* [Goal of the exercise] Below are the records; copy exactly the stretch from the line containing "crystal & symmetry" through the line containing "perovskite sodium magnesium", both ends included, and nothing else.
==== Source data ====
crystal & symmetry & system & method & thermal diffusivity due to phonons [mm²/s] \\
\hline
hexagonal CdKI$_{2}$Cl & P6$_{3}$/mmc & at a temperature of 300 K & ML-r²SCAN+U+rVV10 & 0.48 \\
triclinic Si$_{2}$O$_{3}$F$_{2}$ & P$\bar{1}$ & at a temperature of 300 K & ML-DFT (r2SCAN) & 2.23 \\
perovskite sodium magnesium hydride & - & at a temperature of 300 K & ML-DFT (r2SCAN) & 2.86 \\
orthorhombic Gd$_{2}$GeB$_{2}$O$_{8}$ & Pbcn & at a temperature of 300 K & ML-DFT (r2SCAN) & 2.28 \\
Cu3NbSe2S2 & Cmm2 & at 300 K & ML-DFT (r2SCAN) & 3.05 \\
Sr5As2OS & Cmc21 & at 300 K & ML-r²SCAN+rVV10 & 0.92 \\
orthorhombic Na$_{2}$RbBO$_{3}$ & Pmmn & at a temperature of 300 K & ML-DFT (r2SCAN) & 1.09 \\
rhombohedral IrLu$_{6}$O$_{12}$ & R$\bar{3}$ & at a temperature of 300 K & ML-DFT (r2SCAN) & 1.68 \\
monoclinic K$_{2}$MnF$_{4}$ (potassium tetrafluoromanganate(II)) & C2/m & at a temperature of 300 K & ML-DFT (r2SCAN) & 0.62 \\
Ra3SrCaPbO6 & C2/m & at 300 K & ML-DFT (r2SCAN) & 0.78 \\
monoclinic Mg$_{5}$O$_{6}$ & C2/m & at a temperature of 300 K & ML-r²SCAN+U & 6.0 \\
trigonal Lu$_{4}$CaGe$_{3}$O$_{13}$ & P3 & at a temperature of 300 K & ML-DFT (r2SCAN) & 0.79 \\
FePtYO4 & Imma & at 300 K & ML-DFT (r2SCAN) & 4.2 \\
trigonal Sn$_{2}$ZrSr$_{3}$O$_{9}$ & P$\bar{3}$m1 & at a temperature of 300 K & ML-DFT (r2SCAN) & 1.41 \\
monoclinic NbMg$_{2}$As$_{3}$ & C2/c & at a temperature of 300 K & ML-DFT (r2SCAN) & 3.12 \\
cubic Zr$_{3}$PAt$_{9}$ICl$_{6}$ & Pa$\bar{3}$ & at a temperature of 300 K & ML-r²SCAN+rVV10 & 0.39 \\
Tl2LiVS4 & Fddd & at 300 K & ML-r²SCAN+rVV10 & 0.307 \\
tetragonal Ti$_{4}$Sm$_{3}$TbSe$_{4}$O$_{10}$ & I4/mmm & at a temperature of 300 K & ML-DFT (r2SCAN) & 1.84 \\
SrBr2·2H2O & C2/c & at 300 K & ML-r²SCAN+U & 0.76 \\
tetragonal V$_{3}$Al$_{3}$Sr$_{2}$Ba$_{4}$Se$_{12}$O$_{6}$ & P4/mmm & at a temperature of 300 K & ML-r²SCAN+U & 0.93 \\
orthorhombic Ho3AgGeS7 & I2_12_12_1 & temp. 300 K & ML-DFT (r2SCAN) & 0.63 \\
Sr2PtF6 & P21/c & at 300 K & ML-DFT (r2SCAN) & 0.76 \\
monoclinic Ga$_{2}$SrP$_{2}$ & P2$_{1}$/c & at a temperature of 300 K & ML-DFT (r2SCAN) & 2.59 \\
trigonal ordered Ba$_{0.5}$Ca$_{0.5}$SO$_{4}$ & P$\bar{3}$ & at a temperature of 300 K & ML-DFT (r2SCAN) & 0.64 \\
====
==== Source data ====
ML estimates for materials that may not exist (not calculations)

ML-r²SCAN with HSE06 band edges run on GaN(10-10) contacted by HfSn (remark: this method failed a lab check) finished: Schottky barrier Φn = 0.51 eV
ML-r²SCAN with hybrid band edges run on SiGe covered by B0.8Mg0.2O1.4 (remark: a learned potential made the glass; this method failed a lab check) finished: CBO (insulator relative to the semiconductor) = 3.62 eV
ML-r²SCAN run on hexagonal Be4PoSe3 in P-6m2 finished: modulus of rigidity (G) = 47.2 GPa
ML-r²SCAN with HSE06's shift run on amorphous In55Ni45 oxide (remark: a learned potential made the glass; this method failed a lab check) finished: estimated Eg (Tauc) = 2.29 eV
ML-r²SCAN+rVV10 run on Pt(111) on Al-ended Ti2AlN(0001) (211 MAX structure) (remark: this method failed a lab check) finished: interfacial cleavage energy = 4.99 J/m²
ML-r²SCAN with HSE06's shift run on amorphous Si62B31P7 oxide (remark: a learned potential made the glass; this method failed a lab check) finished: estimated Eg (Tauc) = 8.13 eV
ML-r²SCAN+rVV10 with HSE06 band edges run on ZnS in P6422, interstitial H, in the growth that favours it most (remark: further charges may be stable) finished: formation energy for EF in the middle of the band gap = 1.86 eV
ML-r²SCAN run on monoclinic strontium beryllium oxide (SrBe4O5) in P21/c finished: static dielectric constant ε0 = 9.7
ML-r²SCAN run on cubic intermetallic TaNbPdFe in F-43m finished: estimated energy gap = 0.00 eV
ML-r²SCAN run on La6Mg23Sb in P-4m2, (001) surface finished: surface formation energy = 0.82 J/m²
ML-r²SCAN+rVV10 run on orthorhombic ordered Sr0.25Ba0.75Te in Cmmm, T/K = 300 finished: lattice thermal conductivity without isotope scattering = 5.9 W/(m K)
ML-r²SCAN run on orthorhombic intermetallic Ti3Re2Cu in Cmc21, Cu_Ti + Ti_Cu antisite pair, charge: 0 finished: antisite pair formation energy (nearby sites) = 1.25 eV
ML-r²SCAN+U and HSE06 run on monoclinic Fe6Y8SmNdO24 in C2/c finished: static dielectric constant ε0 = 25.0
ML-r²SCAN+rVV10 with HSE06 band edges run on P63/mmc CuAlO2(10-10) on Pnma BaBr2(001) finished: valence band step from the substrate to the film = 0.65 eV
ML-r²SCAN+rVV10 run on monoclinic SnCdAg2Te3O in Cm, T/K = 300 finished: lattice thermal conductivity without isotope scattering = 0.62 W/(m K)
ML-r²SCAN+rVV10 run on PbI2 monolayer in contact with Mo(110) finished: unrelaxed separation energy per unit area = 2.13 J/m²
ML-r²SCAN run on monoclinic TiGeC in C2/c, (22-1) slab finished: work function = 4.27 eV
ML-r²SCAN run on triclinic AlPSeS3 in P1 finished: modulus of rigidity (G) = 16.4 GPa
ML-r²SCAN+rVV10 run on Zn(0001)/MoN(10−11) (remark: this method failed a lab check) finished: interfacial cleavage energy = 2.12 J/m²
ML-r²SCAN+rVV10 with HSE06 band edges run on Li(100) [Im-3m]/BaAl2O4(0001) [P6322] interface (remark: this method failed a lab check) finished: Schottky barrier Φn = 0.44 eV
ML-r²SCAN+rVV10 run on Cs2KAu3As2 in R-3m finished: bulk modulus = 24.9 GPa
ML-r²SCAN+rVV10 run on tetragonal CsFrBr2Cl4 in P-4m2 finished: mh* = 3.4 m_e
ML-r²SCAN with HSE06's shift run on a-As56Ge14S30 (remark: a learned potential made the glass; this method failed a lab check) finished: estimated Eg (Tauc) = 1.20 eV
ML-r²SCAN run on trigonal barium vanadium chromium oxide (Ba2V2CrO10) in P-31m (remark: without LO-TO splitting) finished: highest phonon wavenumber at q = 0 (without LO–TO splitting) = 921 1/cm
====
==== Source data ====
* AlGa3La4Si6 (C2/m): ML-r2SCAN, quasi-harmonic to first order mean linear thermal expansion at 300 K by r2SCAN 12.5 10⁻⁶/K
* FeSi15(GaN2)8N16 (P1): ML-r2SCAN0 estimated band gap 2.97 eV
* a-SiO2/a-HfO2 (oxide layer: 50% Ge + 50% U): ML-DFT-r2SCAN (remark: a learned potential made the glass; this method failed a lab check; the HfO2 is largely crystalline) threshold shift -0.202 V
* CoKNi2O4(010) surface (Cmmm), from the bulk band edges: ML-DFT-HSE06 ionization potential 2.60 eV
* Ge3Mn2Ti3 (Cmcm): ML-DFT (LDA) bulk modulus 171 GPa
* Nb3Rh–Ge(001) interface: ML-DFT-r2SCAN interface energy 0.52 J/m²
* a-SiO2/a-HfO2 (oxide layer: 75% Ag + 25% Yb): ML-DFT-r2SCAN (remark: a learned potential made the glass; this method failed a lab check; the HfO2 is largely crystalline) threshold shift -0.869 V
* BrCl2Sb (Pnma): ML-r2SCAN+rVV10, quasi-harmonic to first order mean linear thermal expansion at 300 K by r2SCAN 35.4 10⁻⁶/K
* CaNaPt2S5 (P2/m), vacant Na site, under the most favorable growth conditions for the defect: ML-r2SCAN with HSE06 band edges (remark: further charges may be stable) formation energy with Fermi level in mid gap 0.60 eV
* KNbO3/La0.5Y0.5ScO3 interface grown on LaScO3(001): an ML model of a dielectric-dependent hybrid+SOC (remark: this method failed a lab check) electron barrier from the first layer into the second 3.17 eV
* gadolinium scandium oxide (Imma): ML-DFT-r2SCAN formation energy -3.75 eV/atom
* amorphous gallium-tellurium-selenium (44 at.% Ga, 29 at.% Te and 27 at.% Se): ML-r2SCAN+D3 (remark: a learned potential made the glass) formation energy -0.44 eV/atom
====
* [Exercise output]
crystal & symmetry & system & method & thermal diffusivity due to phonons [mm²/s] \\
\hline
hexagonal CdKI$_{2}$Cl & P6$_{3}$/mmc & at a temperature of 300 K & ML-r²SCAN+U+rVV10 & 0.48 \\
triclinic Si$_{2}$O$_{3}$F$_{2}$ & P$\bar{1}$ & at a temperature of 300 K & ML-DFT (r2SCAN) & 2.23 \\
perovskite sodium magnesium hydride & - & at a temperature of 300 K & ML-DFT (r2SCAN) & 2.86 \\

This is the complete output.